• [WORK REQUEST]: Here is the task for the records below: repeat exactly the lines from the one with "12. Ga<sub>2</sub>TeSe in" to the one with "21. Ba2Sr4N3H3 in", both included, and nothing else.

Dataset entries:
--

DFT results

1. LaPd2GeSb in P4/nmm: SCAN density of states within about 0.2 eV of the Fermi level 0.401 states/eV per atom
2. C<sub>25</sub>H<sub>20</sub>BrNO<sub>3</sub> in P1, No. 1: rVV10 lowest optical phonon at the zone centre (negative if imaginary) 16.99 cm⁻¹
3. EuCuTeF in P4/nmm, No. 129: B3PW91 largest spin moment on one atom 6.711 μB
4. Co<sub>3</sub>Ni<sub>3</sub>In<sub>2</sub> in R3m, No. 160: PET-OMat-S (machine-learned potential) lowest optical phonon at the zone centre (negative if imaginary) 52.67 cm⁻¹
5. CuNiO<sub>2</sub> in R-3m, No. 166, in the unit cell of CuFeO<sub>2</sub>: MS0 (remark: doubtful: a control may not isolate what it is meant to, or may not be quite as described) magnetic moment 0.25 μB per atom
6. L21 MnCo<sub>2</sub>Ge: DFT (PBEsol) volume 11.3 Å³ per atom
7. Sc<sub>5</sub>Mn<sub>4</sub>Pd in P4/mmm, No. 123: DFT (r2SCAN) volume 19.2 Å³ per atom
8. MoSeTe in P3m1, No. 156: hybrid DFT (HSE06) computed band gap 0.00 eV
9. Ga<sub>4</sub>BPAs<sub>4</sub> in Imm2, No. 44: PBE0 computed smallest direct gap 1.623 eV
10. Y3Sc3Ta2O14 in C2: DFT (r2SCAN) volume 12.5 Å³ per atom
11. La3In3Se2S4 in P1: DFT (PBEsol) computed band gap 1.01 eV
12. Ga<sub>2</sub>TeSe in P-6m2, No. 187: r²SCAN+D3(BJ) formation energy -0.52 eV per atom
13. MgCdSn<sub>2</sub>O<sub>6</sub> in R3, No. 146: mBJ hole mass (harmonic mean over directions) 2.523 m_e
14. C<sub>6</sub>H<sub>2</sub>Cl<sub>2</sub>O<sub>4</sub> in P2<sub>1</sub>/c, No. 14, at 6 GPa: rVV10 electron effective mass 2.48 electron masses
15. Fe3In2B2 in Cmmm, no spin: DFT (r2SCAN) (remark: doubtful: it includes the strain energy of another functional's geometry) energy relative to the ferromagnetic start 476.8 meV per Fe atom
16. Mo<sub>3</sub>Cu in Pm-3n, No. 223: vdW-DF3-opt1 density of states within about 0.2 eV of the Fermi level 0.781 states/eV per atom
17. TiV2AlC2 in P63/mmc: DFT (PBEsol) (remark: without LO-TO splitting) highest zone-center phonon 695 cm⁻¹
18. Zr2TiVS8 in P-3m1, at 4 GPa: DFT-LDA volume 17.4 Å³ per atom
19. MgCdHg<sub>2</sub>Se<sub>4</sub> in P3m1, No. 156, ordered, space group P3m1, 10% unlike pairs: SCAN+rVV10 (remark: doubtful: it includes the strain energy of another functional's geometry) energy relative to the P3m1 order with 20% unlike pairs -1.310 meV/atom
20. ZnWO<sub>4</sub> in C2/c, No. 15: hybrid DFT (HSE06) computed band gap 4.57 eV
21. Ba2Sr4N3H3 in C2/m, +0.5% biaxial strain in the (010) plane: PET-MAD-S 1.6 (machine-learned potential) volume 21.0 Å³ per atom
22. Sc2AsTe in R-3m, +2% uniaxial strain along [11-20]: DFT-LDA density of states within about 0.2 eV of the Fermi level 0.460 states/eV per atom, mean Fermi velocity 4.752 10⁵ m/s, energy relative to the unstrained cell 3.081 meV/atom, uniaxial stress, positive in tension 2.220 GPa
23. Ba<sub>2</sub>CuO<sub>3</sub> in Immm, No. 71: MS2 computed band gap 0.00 eV
24. Na2ZnCdAs2 in P-4m2: DFT (r2SCAN) volume 21.9 Å³ per atom
25. Y<sub>3</sub>P<sub>2</sub>Bi in P-3m1, No. 164, at 1 GPa: hybrid DFT (HSE06) density of states within about 0.4 eV of the Fermi level 0.171 states/eV per atom
26. Al4IrLu2Ni in Amm2, #38, +1.5% (010) biaxial strain: MACE-MPA-0 (machine-learned potential) volume 17.9 Å³ per atom
27. MgAg<sub>2</sub>GeSe<sub>4</sub> in Ama2, No. 40: hybrid DFT (HSE06) onset of strong absorption (10 per μm) 2.401 eV, reflectance at 589 nm 22.08 %, refractive index at 589 nm 2.755, extinction coefficient at 589 nm 0.207, refractive index at 193 nm 2.378, extinction coefficient at 193 nm 1.484
28. FePtCu<sub>2</sub> in I-4m2, No. 119: DFT (r2SCAN) formation energy -0.13 eV per atom
29. TaTi<sub>2</sub>W<sub>3</sub>Al<sub>2</sub> in C2, No. 5: PET-OMAD-S (machine-learned potential) volume 15.6 Å³ per atom
30. Co<sub>2</sub>PtCu in P4mm, No. 99: PET-OMat-S (machine-learned potential) formation energy 0.00 eV per atom
31. Ga<sub>4</sub>SbBi<sub>3</sub> in P-43m, No. 215: WC computed band gap 0.00 eV
32. ilmenite CdSnO<sub>3</sub> in R-3, No. 148, uniaxial strain ∥ [1-100]: +2.4%: DFT (PBEsol) computed band gap 1.00 eV; vs lab value: unstrained CdSnO3 (ilmenite, R-3): band gap 3.07 eV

--

• [SOLUTION]:
12. Ga<sub>2</sub>TeSe in P-6m2, No. 187: r²SCAN+D3(BJ) formation energy -0.52 eV per atom
13. MgCdSn<sub>2</sub>O<sub>6</sub> in R3, No. 146: mBJ hole mass (harmonic mean over directions) 2.523 m_e
14. C<sub>6</sub>H<sub>2</sub>Cl<sub>2</sub>O<sub>4</sub> in P2<sub>1</sub>/c, No. 14, at 6 GPa: rVV10 electron effective mass 2.48 electron masses
15. Fe3In2B2 in Cmmm, no spin: DFT (r2SCAN) (remark: doubtful: it includes the strain energy of another functional's geometry) energy relative to the ferromagnetic start 476.8 meV per Fe atom
16. Mo<sub>3</sub>Cu in Pm-3n, No. 223: vdW-DF3-opt1 density of states within about 0.2 eV of the Fermi level 0.781 states/eV per atom
17. TiV2AlC2 in P63/mmc: DFT (PBEsol) (remark: without LO-TO splitting) highest zone-center phonon 695 cm⁻¹
18. Zr2TiVS8 in P-3m1, at 4 GPa: DFT-LDA volume 17.4 Å³ per atom
19. MgCdHg<sub>2</sub>Se<sub>4</sub> in P3m1, No. 156, ordered, space group P3m1, 10% unlike pairs: SCAN+rVV10 (remark: doubtful: it includes the strain energy of another functional's geometry) energy relative to the P3m1 order with 20% unlike pairs -1.310 meV/atom
20. ZnWO<sub>4</sub> in C2/c, No. 15: hybrid DFT (HSE06) computed band gap 4.57 eV
21. Ba2Sr4N3H3 in C2/m, +0.5% biaxial strain in the (010) plane: PET-MAD-S 1.6 (machine-learned potential) volume 21.0 Å³ per atom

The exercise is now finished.